> [Work instructions] The records below need to be printed in full. Keep each one exact.

Stored items:
____________________

Estimates, from a fitted model

For each compound: ML-estimated formation enthalpy [eV per atom]; ML-estimated bulk modulus [GPa]; ML-estimated highest phonon frequency [cm-1]; ML-estimated Debye temperature [K]
Gd3NbTl3Fe3Se13: -1.02, 38.2, 280, 173
CdC4Br6N12: 0.29, 11.5, 2366, 167
MgH6MoO7: -1.55, 32.6, 2946, 377
Y3BiO6 [Cmmm, #65]: -3.19, 123, 652, 391
K4SiWO7: -2.46, 43.5, 1065, 299
Ca2Mn3Ir2O9: -1.99, 147, 649, 383
Pd5Fe19: -0.02, 149, 283, 368
BaBi2O4: -1.80, 26.2, 641, 184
| crystal | space group | functional | size of hydrostatic d [pC/N] |
|---|---|---|---|
| Ag₂OSe₂Sn | Cmc2₁, orthorhombic | ML-r²SCAN+rVV10 and r²SCAN | 5.5 |
| AgAlSc₂O₄ (silver aluminum scandium oxide) | P6̄m2, hexagonal | ML-r2SCAN | 0.1 |
| InOPZn | Pca2₁, orthorhombic | ML-r2SCAN | 3.4 |
| CaGeS₃Se | P6̄m2, hexagonal | ML-r²SCAN+rVV10 and r²SCAN | 1.3 |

Compound  Space group  System  Method  Remark  Result
CdZn4Se4S  Imm2  Bi on Se's site  an ML model of the study of a defect (r2SCAN, against HSE06's band edges)  further charges may be stable  defect's formation energy in mid-gap, under the growth that favours it 1.75 eV
hafnium silicon lanthanum oxide glass (Hf$_{0.45}$Si$_{0.31}$La$_{0.24}$O$_{1.88}$)  -  -  ML-r2SCAN with HSE06's shift  a learned potential made the glass; this method failed a lab check  predicted Tauc gap 5.88 eV
ZnF2  P42/mnm  O on F's site  ML-HSE  further charges may be stable  transition level above valence band (+1/0) 0.26 eV
Ni$_{2}$HfO$_{4}$  No. 55  V$_{\mathrm{O}}$ center  ML-r2SCAN with HSE06 band edges  further charges may be stable  transition level above valence band (+1/0) 2.28 eV
C$_{4}$H$_{10}$O$_{3}$S  No. 12  -  ML-r2SCAN+rVV10  -  predicted band gap 5.38 eV
C$_{15}$H$_{18}$N$_{4}$O$_{3}$  No. 4  -  ML-r²SCAN  -  mean linear thermal expansion at 300 K 22.9 ppm/K
Li$_{2}$AgBi$_{3}$O$_{6}$  No. 42  -  ML-HSE  -  electronic permittivity 5.56
Bi$_{4}$Ge$_{3}$Se$_{6}$S$_{6}$  No. 161  H$_{\mathrm{i}}$ center  an ML model of the study of a defect (r2SCAN+rVV10, against HSE06's band edges)  further charges may be stable  defect's formation energy in mid-gap, under the growth that favours it 0.82 eV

(131) orthorhombic Al6Th5 surface in No. 65
functional: ML-RPBE
ΔE_CO* (RPBE): -1.82 eV

(110) orthorhombic Al4S7Sn surface in No. 31, from the bulk band edges
functional: ML-r2SCAN
ionisation energy: 6.50 eV

monoclinic S6Sb4SeSn in No. 12
functional: ML-r2SCAN+rVV10
shear modulus of elasticity: 17.3 GPa

monoclinic MoO5Se in No. 14
functional: ML-r2SCAN+rVV10
hole effective mass: 2.88 mₑ

glassy Si0.05Sb0.2Te0.62Se0.13
functional: an ML model of a learned potential
specific mass: 5.57 g cm⁻³

orthorhombic Fe8Si4Ta3V in No. 46
functional: ML-PBEsol
resistivity ρ at 300 K: 106 μΩ cm

SrCuGeAs in P4/nmm, (112) surface
functional: ML-r2SCAN
E_surf: 0.61 J m⁻²

LaNi3 contact to AlN (000-1)
functional: ML-r2SCAN
energy per unit interface area: 1.36 J m⁻²

MnAu4Al in R-3
functional: ML-r2SCAN
formation energy: -0.27 eV atom⁻¹

Mg (0001)/1L PdS2
functional: ML-r2SCAN+rVV10 with HSE06 band edges
remark: this method failed a lab check
n-type Schottky barrier height: 0.75 eV

hexagonal AsC4Ca4Sc3 in No. 194, interchange of one C atom and one As atom, charge: 0
functional: ML-r2SCAN
defect formation energy E_form of a closely spaced antisite pair: 2.30 eV

CsGaRu3IrBi4 in Pmm2
functional: ML-r2SCAN
bulk elastic modulus: 37.9 GPa

Al0.5Si0.5O1.5N0.17/AlGaAs2 stack
functional: ML-r2SCAN with hybrid band edges
remark: a learned potential made the glass; this method failed a lab check
conduction band offset (CBO, Al0.5Si0.5O1.5N0.17 relative to AlGaAs2): 2.12 eV

triclinic Ge4Na5Se8 in No. 2
functional: ML-r2SCAN+rVV10
conduction-band effective mass: 0.84 mₑ

PbF2 (111)–Ni (001) interface
functional: ML-r2SCAN+rVV10 with HSE06 band edges
n-type Schottky barrier height: 2.37 eV

tetragonal Al2S8Zn5 in No. 119
functional: ML-r2SCAN+rVV10
conduction-band effective mass: 0.258 mₑ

Formula; Space group; Case; Theory; Remark; Donor level (1+/0) above Ev [eV]
CsSm(CO3)2; C2/c; Tm on Sm's site; ML-r2SCAN with HSE06 band edges; "further charges may be stable; 4f levels left out"; 1.07
NaCuZrS3; No. 63; point defect F(S); ML-HSE06 hybrid DFT; further charges may be stable; 1.38
ordered Cd0.5Zn0.5Se; No. 8; point defect Tm(Zn); ML-r2SCAN+rVV10 with HSE06 band edges; "further charges may be stable; 4f levels left out"; 1.81
SrMg(AsO4)F; No. 15; point defect Va(As); ML-HSE06 hybrid DFT; further charges may be stable; 3.07
Cu6TaUSe8; No. 216; point defect Va(Se); ML-r2SCAN with HSE06 band edges; further charges may be stable; 0.80
AlSiP3; Pnma; S on P's site; ML-DD-RSH-CAM; further charges may be stable; 0.77
Li2TaNbO6; No. 146; point defect Ni(Nb); ML-HSE06 hybrid DFT; further charges may be stable; 1.23
zinc indate; No. 227; point defect Sb(i); ML-HSE06 hybrid DFT; further charges may be stable; 2.95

____________________

> [Result of the task]
Estimates, from a fitted model

For each compound: ML-estimated formation enthalpy [eV per atom]; ML-estimated bulk modulus [GPa]; ML-estimated highest phonon frequency [cm-1]; ML-estimated Debye temperature [K]
Gd3NbTl3Fe3Se13: -1.02, 38.2, 280, 173
CdC4Br6N12: 0.29, 11.5, 2366, 167
MgH6MoO7: -1.55, 32.6, 2946, 377
Y3BiO6 [Cmmm, #65]: -3.19, 123, 652, 391
K4SiWO7: -2.46, 43.5, 1065, 299
Ca2Mn3Ir2O9: -1.99, 147, 649, 383
Pd5Fe19: -0.02, 149, 283, 368
BaBi2O4: -1.80, 26.2, 641, 184
| crystal | space group | functional | size of hydrostatic d [pC/N] |
|---|---|---|---|
| Ag₂OSe₂Sn | Cmc2₁, orthorhombic | ML-r²SCAN+rVV10 and r²SCAN | 5.5 |
| AgAlSc₂O₄ (silver aluminum scandium oxide) | P6̄m2, hexagonal | ML-r2SCAN | 0.1 |
| InOPZn | Pca2₁, orthorhombic | ML-r2SCAN | 3.4 |
| CaGeS₃Se | P6̄m2, hexagonal | ML-r²SCAN+rVV10 and r²SCAN | 1.3 |

Compound  Space group  System  Method  Remark  Result
CdZn4Se4S  Imm2  Bi on Se's site  an ML model of the study of a defect (r2SCAN, against HSE06's band edges)  further charges may be stable  defect's formation energy in mid-gap, under the growth that favours it 1.75 eV
hafnium silicon lanthanum oxide glass (Hf$_{0.45}$Si$_{0.31}$La$_{0.24}$O$_{1.88}$)  -  -  ML-r2SCAN with HSE06's shift  a learned potential made the glass; this method failed a lab check  predicted Tauc gap 5.88 eV
ZnF2  P42/mnm  O on F's site  ML-HSE  further charges may be stable  transition level above valence band (+1/0) 0.26 eV
Ni$_{2}$HfO$_{4}$  No. 55  V$_{\mathrm{O}}$ center  ML-r2SCAN with HSE06 band edges  further charges may be stable  transition level above valence band (+1/0) 2.28 eV
C$_{4}$H$_{10}$O$_{3}$S  No. 12  -  ML-r2SCAN+rVV10  -  predicted band gap 5.38 eV
C$_{15}$H$_{18}$N$_{4}$O$_{3}$  No. 4  -  ML-r²SCAN  -  mean linear thermal expansion at 300 K 22.9 ppm/K
Li$_{2}$AgBi$_{3}$O$_{6}$  No. 42  -  ML-HSE  -  electronic permittivity 5.56
Bi$_{4}$Ge$_{3}$Se$_{6}$S$_{6}$  No. 161  H$_{\mathrm{i}}$ center  an ML model of the study of a defect (r2SCAN+rVV10, against HSE06's band edges)  further charges may be stable  defect's formation energy in mid-gap, under the growth that favours it 0.82 eV

(131) orthorhombic Al6Th5 surface in No. 65
functional: ML-RPBE
ΔE_CO* (RPBE): -1.82 eV

(110) orthorhombic Al4S7Sn surface in No. 31, from the bulk band edges
functional: ML-r2SCAN
ionisation energy: 6.50 eV

monoclinic S6Sb4SeSn in No. 12
functional: ML-r2SCAN+rVV10
shear modulus of elasticity: 17.3 GPa

monoclinic MoO5Se in No. 14
functional: ML-r2SCAN+rVV10
hole effective mass: 2.88 mₑ

glassy Si0.05Sb0.2Te0.62Se0.13
functional: an ML model of a learned potential
specific mass: 5.57 g cm⁻³

orthorhombic Fe8Si4Ta3V in No. 46
functional: ML-PBEsol
resistivity ρ at 300 K: 106 μΩ cm

SrCuGeAs in P4/nmm, (112) surface
functional: ML-r2SCAN
E_surf: 0.61 J m⁻²

LaNi3 contact to AlN (000-1)
functional: ML-r2SCAN
energy per unit interface area: 1.36 J m⁻²

MnAu4Al in R-3
functional: ML-r2SCAN
formation energy: -0.27 eV atom⁻¹

Mg (0001)/1L PdS2
functional: ML-r2SCAN+rVV10 with HSE06 band edges
remark: this method failed a lab check
n-type Schottky barrier height: 0.75 eV

hexagonal AsC4Ca4Sc3 in No. 194, interchange of one C atom and one As atom, charge: 0
functional: ML-r2SCAN
defect formation energy E_form of a closely spaced antisite pair: 2.30 eV

CsGaRu3IrBi4 in Pmm2
functional: ML-r2SCAN
bulk elastic modulus: 37.9 GPa

Al0.5Si0.5O1.5N0.17/AlGaAs2 stack
functional: ML-r2SCAN with hybrid band edges
remark: a learned potential made the glass; this method failed a lab check
conduction band offset (CBO, Al0.5Si0.5O1.5N0.17 relative to AlGaAs2): 2.12 eV

triclinic Ge4Na5Se8 in No. 2
functional: ML-r2SCAN+rVV10
conduction-band effective mass: 0.84 mₑ

PbF2 (111)–Ni (001) interface
functional: ML-r2SCAN+rVV10 with HSE06 band edges
n-type Schottky barrier height: 2.37 eV

tetragonal Al2S8Zn5 in No. 119
functional: ML-r2SCAN+rVV10
conduction-band effective mass: 0.258 mₑ

Formula; Space group; Case; Theory; Remark; Donor level (1+/0) above Ev [eV]
CsSm(CO3)2; C2/c; Tm on Sm's site; ML-r2SCAN with HSE06 band edges; "further charges may be stable; 4f levels left out"; 1.07
NaCuZrS3; No. 63; point defect F(S); ML-HSE06 hybrid DFT; further charges may be stable; 1.38
ordered Cd0.5Zn0.5Se; No. 8; point defect Tm(Zn); ML-r2SCAN+rVV10 with HSE06 band edges; "further charges may be stable; 4f levels left out"; 1.81
SrMg(AsO4)F; No. 15; point defect Va(As); ML-HSE06 hybrid DFT; further charges may be stable; 3.07
Cu6TaUSe8; No. 216; point defect Va(Se); ML-r2SCAN with HSE06 band edges; further charges may be stable; 0.80
AlSiP3; Pnma; S on P's site; ML-DD-RSH-CAM; further charges may be stable; 0.77
Li2TaNbO6; No. 146; point defect Ni(Nb); ML-HSE06 hybrid DFT; further charges may be stable; 1.23
zinc indate; No. 227; point defect Sb(i); ML-HSE06 hybrid DFT; further charges may be stable; 2.95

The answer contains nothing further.